» GOAL OF THE EXERCISE
For the entries below, the expected answer is the line with "Machine-learning estimates", the line with "[ML-r²SCAN] La3Ni2Ir7 (space", and every line between them, exactly as written, and nothing more.

» DATA FOR REVIEW
━━━━━━
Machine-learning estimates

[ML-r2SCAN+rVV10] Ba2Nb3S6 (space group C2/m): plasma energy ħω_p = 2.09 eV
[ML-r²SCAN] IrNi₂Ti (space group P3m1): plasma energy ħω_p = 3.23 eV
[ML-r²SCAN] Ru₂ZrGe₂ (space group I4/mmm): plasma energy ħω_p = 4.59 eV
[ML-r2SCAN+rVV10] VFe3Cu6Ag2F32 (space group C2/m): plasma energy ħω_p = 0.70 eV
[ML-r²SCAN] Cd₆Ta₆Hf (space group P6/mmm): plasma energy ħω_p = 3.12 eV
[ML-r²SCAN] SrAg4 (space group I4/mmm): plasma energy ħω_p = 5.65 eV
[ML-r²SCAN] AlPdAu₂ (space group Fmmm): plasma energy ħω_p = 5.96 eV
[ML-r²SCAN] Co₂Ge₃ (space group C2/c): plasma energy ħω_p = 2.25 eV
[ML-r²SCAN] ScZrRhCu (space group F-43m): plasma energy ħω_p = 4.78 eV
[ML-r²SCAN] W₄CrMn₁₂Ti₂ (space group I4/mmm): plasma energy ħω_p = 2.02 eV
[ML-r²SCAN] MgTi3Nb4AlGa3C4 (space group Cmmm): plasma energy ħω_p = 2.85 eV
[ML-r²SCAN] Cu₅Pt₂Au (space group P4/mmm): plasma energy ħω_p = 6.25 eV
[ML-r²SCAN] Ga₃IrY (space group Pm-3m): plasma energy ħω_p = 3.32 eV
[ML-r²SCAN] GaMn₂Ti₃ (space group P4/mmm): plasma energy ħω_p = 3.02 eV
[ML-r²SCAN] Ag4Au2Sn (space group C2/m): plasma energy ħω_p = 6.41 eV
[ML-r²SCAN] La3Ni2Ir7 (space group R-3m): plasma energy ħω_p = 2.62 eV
━━━━━━
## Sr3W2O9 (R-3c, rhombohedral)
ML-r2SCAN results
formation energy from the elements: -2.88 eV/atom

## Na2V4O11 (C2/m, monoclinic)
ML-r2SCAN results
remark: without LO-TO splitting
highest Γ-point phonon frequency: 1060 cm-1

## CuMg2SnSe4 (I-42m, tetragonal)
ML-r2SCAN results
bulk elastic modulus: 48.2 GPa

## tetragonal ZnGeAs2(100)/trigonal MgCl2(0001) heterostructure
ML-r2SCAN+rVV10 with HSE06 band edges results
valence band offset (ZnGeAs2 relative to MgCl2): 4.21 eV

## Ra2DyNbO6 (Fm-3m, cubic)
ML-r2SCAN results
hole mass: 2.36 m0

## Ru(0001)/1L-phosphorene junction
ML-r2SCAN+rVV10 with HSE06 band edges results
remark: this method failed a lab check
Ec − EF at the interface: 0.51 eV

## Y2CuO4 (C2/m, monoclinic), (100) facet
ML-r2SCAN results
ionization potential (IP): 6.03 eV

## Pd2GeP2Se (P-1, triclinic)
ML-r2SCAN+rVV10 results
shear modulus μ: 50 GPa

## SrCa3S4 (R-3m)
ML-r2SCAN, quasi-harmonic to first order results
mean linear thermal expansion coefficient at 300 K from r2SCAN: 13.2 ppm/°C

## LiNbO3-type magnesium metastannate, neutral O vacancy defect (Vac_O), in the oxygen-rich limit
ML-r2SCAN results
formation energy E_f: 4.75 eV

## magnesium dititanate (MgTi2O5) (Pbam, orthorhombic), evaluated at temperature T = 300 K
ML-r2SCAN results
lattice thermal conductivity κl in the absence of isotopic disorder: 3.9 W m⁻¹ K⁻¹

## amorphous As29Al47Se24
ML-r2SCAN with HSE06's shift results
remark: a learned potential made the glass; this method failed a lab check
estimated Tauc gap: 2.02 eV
━━━━━━
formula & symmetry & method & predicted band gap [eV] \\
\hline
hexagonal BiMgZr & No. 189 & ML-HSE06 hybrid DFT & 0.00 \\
━━━━━━
» EXERCISE SOLUTION
Machine-learning estimates

[ML-r2SCAN+rVV10] Ba2Nb3S6 (space group C2/m): plasma energy ħω_p = 2.09 eV
[ML-r²SCAN] IrNi₂Ti (space group P3m1): plasma energy ħω_p = 3.23 eV
[ML-r²SCAN] Ru₂ZrGe₂ (space group I4/mmm): plasma energy ħω_p = 4.59 eV
[ML-r2SCAN+rVV10] VFe3Cu6Ag2F32 (space group C2/m): plasma energy ħω_p = 0.70 eV
[ML-r²SCAN] Cd₆Ta₆Hf (space group P6/mmm): plasma energy ħω_p = 3.12 eV
[ML-r²SCAN] SrAg4 (space group I4/mmm): plasma energy ħω_p = 5.65 eV
[ML-r²SCAN] AlPdAu₂ (space group Fmmm): plasma energy ħω_p = 5.96 eV
[ML-r²SCAN] Co₂Ge₃ (space group C2/c): plasma energy ħω_p = 2.25 eV
[ML-r²SCAN] ScZrRhCu (space group F-43m): plasma energy ħω_p = 4.78 eV
[ML-r²SCAN] W₄CrMn₁₂Ti₂ (space group I4/mmm): plasma energy ħω_p = 2.02 eV
[ML-r²SCAN] MgTi3Nb4AlGa3C4 (space group Cmmm): plasma energy ħω_p = 2.85 eV
[ML-r²SCAN] Cu₅Pt₂Au (space group P4/mmm): plasma energy ħω_p = 6.25 eV
[ML-r²SCAN] Ga₃IrY (space group Pm-3m): plasma energy ħω_p = 3.32 eV
[ML-r²SCAN] GaMn₂Ti₃ (space group P4/mmm): plasma energy ħω_p = 3.02 eV
[ML-r²SCAN] Ag4Au2Sn (space group C2/m): plasma energy ħω_p = 6.41 eV
[ML-r²SCAN] La3Ni2Ir7 (space group R-3m): plasma energy ħω_p = 2.62 eV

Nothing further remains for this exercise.